YOUR OBJECTIVE
In the listing below, how many lines carry the word "ligand"? Reply with only the number.

DATA FOR THE TASK

{"formula": "gas-phase reaction Bi(NMe2)3 + HF → BiF(NMe2)2 + HNMe2", "xc": "ωB97M(2)//PBE0-D3(BJ)", "remark": "not checked against measurements; the reactants first form a complex; the barrier from the reactants' complex may be much higher", "ΔH^‡ at 298 K for one step, referenced to isolated reactants [kJ/mol]": -60.1}
{"formula": "reaction of SiF4 with SiH4 to form SiH3SiF3 and HF in the gas phase", "xc": "PBE0-D3(BJ)//ωB97X-D3(BJ)", "remark": "not checked against measurements", "298 K activation enthalpy for the singlet channel measured from the separated-reactant asymptote [kJ/mol]": 266.5}
{"formula": "the gas-phase reaction SeH(OMe) → SeH2 + HCHO", "xc": "CCSD(T)//ωB97M-V", "remark": "not checked against measurements", "one-step enthalpy of the transition state relative to the reactants at 298 K [kJ/mol]": 245.6}
{"formula": "the gas-phase ligand exchange NbF5 + Si2H6 → NbHF4 + SiH3SiH2F", "xc": "CCSD(T)//ωB97X-D3(BJ)", "remark": "not checked against measurements; its basis overbinds saddles with such heavy atoms, so the barrier is probably too low", "298 K activation enthalpy for the singlet channel measured from the separated-reactant asymptote [kJ/mol]": 70.5}
{"formula": "gas-phase oxidative insertion of Rh(Me-amd)(CO)2 into SiH4 to form RhH(Me-amd)(SiH3)(CO)2", "case": "Me-amd: N,N'-dimethylacetamidinate", "xc": "r2SCAN-D4//ωB97X-D3(BJ)", "remark": "the same calculation in ωB97M-V missed its lab check on activation energies", "298 K activation enthalpy for the singlet channel measured from the separated-reactant asymptote [kJ/mol]": 37.4}
{"formula": "the gas-phase silylation AlCl3 + SiH2Cl2 → Al(SiHCl2)Cl2 + HCl", "xc": "PW6B95-D3(BJ)//ωB97X-D3(BJ)", "remark": "not checked against measurements", "298 K activation enthalpy for the singlet channel measured from the separated-reactant asymptote [kJ/mol]": 157.3}
{"formula": "gas-phase reaction V(NHMe)4 → VH(NHMe)3 + HN=CH2", "xc": "ωB97M-V//PBE0-D3(BJ)", "remark": "not checked against measurements; the saddle lies below the separated products", "one-step enthalpy of the transition state relative to the reactants at 298 K [kJ/mol]": 182.1, "ΔG‡ (298 K, 1 bar), one step [kJ/mol]": 181, "ΔG‡ (500 K, 1 bar), one step [kJ/mol]": 180, "ΔG‡ (700 K, 1 bar), one step [kJ/mol]": 180}
{"formula": "the gas-phase ligand exchange SiHCl3 + Si2H6 → SiH2Cl2 + SiH3SiH2Cl", "xc": "r2SCAN-D4//ωB97X-D3(BJ)", "remark": "not checked against measurements", "298 K activation enthalpy for the singlet channel measured from the separated-reactant asymptote [kJ/mol]": 171.2}
{"formula": "gas-phase reaction ZnCl2 + HF → ZnFCl + HCl", "xc": "ωB97M-V//PBE0-D3(BJ)", "remark": "not checked against measurements; the saddle lies below the separated products; the barrier from the reactants' complex may be much higher", "ΔH^‡ at 298 K for one step, referenced to isolated reactants [kJ/mol]": 33.3, "Gibbs free energy of activation at 298 K and 1 bar (one step, relative to separated reactants) [kJ/mol]": 68, "Gibbs free energy of activation at 500 K and 1 bar (one step, relative to separated reactants) [kJ/mol]": 92, "Gibbs free energy of activation at 700 K and 1 bar (one step, relative to separated reactants) [kJ/mol]": 117}
{"formula": "gas-phase reaction Ge2H6 → GeH(GeH3) + H2", "xc": "PBE0-D3(BJ)", "remark": "the same calculation in ωB97M-V missed its lab check", "one-step enthalpy of the transition state relative to the reactants at 298 K [kJ/mol]": 181.0, "single-step entropy of the transition state relative to the reactants at 298 K and 1 bar [J/(mol K)]": 22}
{"formula": "the gas-phase abstraction TiBr4 + CH3 → TiBr3 + CH3Br", "xc": "PW6B95-D3(BJ)//ωB97X-D3(BJ)", "remark": "the same calculation in ωB97M-V missed its lab check on activation energies", "enthalpic barrier at 298 K from infinitely separated reactants along the doublet reaction path [kJ/mol]": 17.3}
{"formula": "the gas-phase reaction Ge2H6 + H2O → GeH2(GeH3)(OH) + H2", "xc": "ωB97M(2)//PBE0-D3(BJ)", "remark": "not checked against measurements; the barrier from the reactants' complex may be much higher", "ΔH^‡ at 298 K for one step, referenced to isolated reactants [kJ/mol]": 205.2}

RESULT
2